*Activity*: Beginning with the first line of the data below, reproduce every line unchanged, ending with the line that holds "235.4 GPa |".

(Stored data)

-----

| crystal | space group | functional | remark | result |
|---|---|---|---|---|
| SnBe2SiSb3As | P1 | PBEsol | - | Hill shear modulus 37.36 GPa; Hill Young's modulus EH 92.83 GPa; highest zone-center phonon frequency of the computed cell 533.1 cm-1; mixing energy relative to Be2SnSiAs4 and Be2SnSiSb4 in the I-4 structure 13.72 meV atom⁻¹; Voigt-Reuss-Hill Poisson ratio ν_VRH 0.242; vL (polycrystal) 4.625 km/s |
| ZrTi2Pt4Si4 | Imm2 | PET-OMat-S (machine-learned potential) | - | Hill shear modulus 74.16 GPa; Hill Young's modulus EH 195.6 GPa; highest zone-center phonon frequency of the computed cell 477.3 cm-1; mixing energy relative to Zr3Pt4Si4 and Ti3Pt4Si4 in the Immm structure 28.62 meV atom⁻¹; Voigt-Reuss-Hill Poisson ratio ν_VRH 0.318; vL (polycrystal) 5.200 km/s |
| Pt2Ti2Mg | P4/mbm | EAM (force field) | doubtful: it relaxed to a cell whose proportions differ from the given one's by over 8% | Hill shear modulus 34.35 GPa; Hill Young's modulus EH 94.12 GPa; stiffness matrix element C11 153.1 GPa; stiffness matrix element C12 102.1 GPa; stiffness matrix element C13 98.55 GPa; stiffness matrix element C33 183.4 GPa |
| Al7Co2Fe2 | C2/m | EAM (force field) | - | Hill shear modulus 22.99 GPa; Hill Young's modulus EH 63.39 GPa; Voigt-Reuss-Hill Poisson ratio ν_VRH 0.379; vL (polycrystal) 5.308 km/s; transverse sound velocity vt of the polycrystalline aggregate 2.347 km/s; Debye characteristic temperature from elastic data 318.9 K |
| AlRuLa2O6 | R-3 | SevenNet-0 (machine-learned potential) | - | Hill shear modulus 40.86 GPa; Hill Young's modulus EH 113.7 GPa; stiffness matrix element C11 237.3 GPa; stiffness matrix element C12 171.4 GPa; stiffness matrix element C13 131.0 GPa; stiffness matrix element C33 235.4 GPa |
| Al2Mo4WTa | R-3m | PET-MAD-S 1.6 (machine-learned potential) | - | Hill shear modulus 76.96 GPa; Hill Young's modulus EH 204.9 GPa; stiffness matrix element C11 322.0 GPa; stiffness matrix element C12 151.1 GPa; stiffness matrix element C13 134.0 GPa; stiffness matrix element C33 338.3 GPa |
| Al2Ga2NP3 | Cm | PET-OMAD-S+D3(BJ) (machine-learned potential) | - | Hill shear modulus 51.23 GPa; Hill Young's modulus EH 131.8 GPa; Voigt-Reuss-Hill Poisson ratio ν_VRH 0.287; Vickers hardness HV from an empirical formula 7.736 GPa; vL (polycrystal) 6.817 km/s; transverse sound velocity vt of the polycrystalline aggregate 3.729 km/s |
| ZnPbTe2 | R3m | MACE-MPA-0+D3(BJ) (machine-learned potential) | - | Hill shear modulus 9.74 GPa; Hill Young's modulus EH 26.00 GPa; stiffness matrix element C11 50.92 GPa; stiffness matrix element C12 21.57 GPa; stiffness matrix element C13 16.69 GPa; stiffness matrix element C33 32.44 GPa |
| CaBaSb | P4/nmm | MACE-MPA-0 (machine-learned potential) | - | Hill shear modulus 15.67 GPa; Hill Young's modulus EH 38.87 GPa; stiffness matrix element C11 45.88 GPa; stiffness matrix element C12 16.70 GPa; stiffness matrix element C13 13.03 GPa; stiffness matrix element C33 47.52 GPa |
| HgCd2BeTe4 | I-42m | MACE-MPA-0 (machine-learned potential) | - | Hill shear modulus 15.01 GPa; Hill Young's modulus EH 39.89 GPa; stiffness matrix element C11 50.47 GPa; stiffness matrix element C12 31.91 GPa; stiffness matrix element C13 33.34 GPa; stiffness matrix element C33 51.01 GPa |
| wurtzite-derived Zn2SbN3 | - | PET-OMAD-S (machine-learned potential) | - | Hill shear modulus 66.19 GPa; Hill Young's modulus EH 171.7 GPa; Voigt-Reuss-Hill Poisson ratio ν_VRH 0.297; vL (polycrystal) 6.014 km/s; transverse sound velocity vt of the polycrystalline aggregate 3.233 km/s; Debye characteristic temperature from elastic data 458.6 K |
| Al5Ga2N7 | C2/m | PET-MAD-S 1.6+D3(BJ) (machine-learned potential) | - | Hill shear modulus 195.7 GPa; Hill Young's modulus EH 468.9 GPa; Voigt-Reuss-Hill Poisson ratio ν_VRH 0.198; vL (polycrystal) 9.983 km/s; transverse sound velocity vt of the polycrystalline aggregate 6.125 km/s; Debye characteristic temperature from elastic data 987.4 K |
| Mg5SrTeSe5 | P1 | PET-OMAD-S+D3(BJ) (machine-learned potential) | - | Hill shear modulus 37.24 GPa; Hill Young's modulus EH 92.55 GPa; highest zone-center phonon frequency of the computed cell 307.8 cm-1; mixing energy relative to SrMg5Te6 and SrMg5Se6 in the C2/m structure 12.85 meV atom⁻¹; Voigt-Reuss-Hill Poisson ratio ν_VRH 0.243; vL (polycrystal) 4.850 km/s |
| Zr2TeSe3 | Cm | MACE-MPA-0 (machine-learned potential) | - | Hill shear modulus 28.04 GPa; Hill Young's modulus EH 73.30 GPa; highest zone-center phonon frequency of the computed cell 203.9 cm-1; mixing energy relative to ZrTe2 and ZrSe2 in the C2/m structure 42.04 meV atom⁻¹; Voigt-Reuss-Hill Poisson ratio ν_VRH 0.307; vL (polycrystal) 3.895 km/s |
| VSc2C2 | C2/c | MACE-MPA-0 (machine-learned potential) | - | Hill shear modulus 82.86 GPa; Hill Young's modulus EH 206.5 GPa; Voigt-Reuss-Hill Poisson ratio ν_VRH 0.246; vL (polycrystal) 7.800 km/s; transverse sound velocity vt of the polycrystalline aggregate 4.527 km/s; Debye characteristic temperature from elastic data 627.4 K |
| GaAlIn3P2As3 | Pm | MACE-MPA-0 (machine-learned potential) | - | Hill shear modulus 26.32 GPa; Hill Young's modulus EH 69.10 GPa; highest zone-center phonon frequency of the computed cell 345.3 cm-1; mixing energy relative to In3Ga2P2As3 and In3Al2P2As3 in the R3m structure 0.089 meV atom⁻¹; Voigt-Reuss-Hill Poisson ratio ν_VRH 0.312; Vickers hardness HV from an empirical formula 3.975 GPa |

-----

*Solution below*:
| crystal | space group | functional | remark | result |
|---|---|---|---|---|
| SnBe2SiSb3As | P1 | PBEsol | - | Hill shear modulus 37.36 GPa; Hill Young's modulus EH 92.83 GPa; highest zone-center phonon frequency of the computed cell 533.1 cm-1; mixing energy relative to Be2SnSiAs4 and Be2SnSiSb4 in the I-4 structure 13.72 meV atom⁻¹; Voigt-Reuss-Hill Poisson ratio ν_VRH 0.242; vL (polycrystal) 4.625 km/s |
| ZrTi2Pt4Si4 | Imm2 | PET-OMat-S (machine-learned potential) | - | Hill shear modulus 74.16 GPa; Hill Young's modulus EH 195.6 GPa; highest zone-center phonon frequency of the computed cell 477.3 cm-1; mixing energy relative to Zr3Pt4Si4 and Ti3Pt4Si4 in the Immm structure 28.62 meV atom⁻¹; Voigt-Reuss-Hill Poisson ratio ν_VRH 0.318; vL (polycrystal) 5.200 km/s |
| Pt2Ti2Mg | P4/mbm | EAM (force field) | doubtful: it relaxed to a cell whose proportions differ from the given one's by over 8% | Hill shear modulus 34.35 GPa; Hill Young's modulus EH 94.12 GPa; stiffness matrix element C11 153.1 GPa; stiffness matrix element C12 102.1 GPa; stiffness matrix element C13 98.55 GPa; stiffness matrix element C33 183.4 GPa |
| Al7Co2Fe2 | C2/m | EAM (force field) | - | Hill shear modulus 22.99 GPa; Hill Young's modulus EH 63.39 GPa; Voigt-Reuss-Hill Poisson ratio ν_VRH 0.379; vL (polycrystal) 5.308 km/s; transverse sound velocity vt of the polycrystalline aggregate 2.347 km/s; Debye characteristic temperature from elastic data 318.9 K |
| AlRuLa2O6 | R-3 | SevenNet-0 (machine-learned potential) | - | Hill shear modulus 40.86 GPa; Hill Young's modulus EH 113.7 GPa; stiffness matrix element C11 237.3 GPa; stiffness matrix element C12 171.4 GPa; stiffness matrix element C13 131.0 GPa; stiffness matrix element C33 235.4 GPa |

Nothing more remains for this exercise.